● **ACTIVITY**
Return verbatim all lines from the first one in the records to the line with "MnCrO2(OH)2; Cc; -;", both ends kept.

● **DATASET**
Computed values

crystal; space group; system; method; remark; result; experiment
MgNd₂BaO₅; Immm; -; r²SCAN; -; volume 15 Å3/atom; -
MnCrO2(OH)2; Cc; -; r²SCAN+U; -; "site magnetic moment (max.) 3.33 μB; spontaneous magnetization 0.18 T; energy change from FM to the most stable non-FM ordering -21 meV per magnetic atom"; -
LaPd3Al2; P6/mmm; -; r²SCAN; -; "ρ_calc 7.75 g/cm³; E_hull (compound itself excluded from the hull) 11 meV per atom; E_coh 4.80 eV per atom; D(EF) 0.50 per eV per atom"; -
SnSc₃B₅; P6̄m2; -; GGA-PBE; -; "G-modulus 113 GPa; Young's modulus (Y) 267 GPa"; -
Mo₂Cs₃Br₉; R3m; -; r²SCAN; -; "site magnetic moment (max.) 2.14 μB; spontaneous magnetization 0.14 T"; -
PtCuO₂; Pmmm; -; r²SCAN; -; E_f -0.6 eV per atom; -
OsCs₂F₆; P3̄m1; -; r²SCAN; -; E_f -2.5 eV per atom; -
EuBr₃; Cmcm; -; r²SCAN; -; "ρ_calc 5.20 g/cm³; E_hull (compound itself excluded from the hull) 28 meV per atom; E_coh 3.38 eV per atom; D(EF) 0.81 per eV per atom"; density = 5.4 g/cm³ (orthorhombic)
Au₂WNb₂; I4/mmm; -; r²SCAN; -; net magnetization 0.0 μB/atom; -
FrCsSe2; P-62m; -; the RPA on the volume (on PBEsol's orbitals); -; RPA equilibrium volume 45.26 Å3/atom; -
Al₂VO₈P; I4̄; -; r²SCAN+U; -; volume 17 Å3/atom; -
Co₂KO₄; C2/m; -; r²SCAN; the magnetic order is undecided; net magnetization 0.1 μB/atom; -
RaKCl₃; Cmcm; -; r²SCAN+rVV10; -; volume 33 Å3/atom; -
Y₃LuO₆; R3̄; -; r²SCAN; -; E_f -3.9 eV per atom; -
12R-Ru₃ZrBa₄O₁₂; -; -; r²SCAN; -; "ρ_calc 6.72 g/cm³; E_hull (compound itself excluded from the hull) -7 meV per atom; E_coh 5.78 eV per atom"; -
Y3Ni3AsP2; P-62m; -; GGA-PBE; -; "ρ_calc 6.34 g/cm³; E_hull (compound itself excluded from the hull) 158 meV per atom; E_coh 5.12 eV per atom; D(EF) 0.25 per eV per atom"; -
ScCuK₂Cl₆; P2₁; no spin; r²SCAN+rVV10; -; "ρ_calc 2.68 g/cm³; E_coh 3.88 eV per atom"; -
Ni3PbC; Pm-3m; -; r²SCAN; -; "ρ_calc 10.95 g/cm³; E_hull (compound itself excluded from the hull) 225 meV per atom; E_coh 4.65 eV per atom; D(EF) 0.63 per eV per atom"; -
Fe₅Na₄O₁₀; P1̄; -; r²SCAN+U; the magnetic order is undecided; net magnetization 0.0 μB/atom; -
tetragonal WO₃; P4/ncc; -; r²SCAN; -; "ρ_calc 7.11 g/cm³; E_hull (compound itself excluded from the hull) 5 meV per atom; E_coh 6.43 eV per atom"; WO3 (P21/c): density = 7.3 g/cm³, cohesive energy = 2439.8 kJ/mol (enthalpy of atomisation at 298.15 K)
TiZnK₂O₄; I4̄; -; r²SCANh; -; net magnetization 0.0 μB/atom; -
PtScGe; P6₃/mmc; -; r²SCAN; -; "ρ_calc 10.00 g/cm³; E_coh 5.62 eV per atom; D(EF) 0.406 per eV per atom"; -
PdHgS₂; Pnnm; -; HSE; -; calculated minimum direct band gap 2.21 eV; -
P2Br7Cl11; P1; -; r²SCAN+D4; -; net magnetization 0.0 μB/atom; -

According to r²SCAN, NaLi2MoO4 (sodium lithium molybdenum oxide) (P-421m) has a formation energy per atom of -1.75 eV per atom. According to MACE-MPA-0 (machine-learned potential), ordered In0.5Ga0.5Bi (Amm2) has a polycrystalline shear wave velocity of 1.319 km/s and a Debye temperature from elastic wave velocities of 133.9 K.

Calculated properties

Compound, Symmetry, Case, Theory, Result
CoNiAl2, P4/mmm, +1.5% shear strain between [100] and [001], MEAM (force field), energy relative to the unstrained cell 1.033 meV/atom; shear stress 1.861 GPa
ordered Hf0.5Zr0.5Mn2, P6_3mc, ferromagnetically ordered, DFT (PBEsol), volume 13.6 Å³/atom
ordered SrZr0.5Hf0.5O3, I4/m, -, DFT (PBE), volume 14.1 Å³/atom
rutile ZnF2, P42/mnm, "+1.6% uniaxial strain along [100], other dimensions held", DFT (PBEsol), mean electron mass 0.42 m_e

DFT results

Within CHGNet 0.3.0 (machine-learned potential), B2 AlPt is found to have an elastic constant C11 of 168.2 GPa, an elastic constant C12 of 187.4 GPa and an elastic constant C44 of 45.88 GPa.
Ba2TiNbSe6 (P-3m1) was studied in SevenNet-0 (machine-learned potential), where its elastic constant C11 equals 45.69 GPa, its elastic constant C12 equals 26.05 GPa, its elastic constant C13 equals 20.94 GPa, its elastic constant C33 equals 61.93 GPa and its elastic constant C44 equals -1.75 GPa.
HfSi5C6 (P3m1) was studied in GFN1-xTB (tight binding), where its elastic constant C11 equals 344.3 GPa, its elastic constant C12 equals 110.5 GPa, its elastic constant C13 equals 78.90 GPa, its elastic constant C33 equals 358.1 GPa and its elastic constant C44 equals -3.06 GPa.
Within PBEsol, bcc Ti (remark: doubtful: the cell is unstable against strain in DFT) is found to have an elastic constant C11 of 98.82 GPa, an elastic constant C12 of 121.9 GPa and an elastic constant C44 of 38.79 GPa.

● **ANSWER BOX**
Computed values

crystal; space group; system; method; remark; result; experiment
MgNd₂BaO₅; Immm; -; r²SCAN; -; volume 15 Å3/atom; -
MnCrO2(OH)2; Cc; -; r²SCAN+U; -; "site magnetic moment (max.) 3.33 μB; spontaneous magnetization 0.18 T; energy change from FM to the most stable non-FM ordering -21 meV per magnetic atom"; -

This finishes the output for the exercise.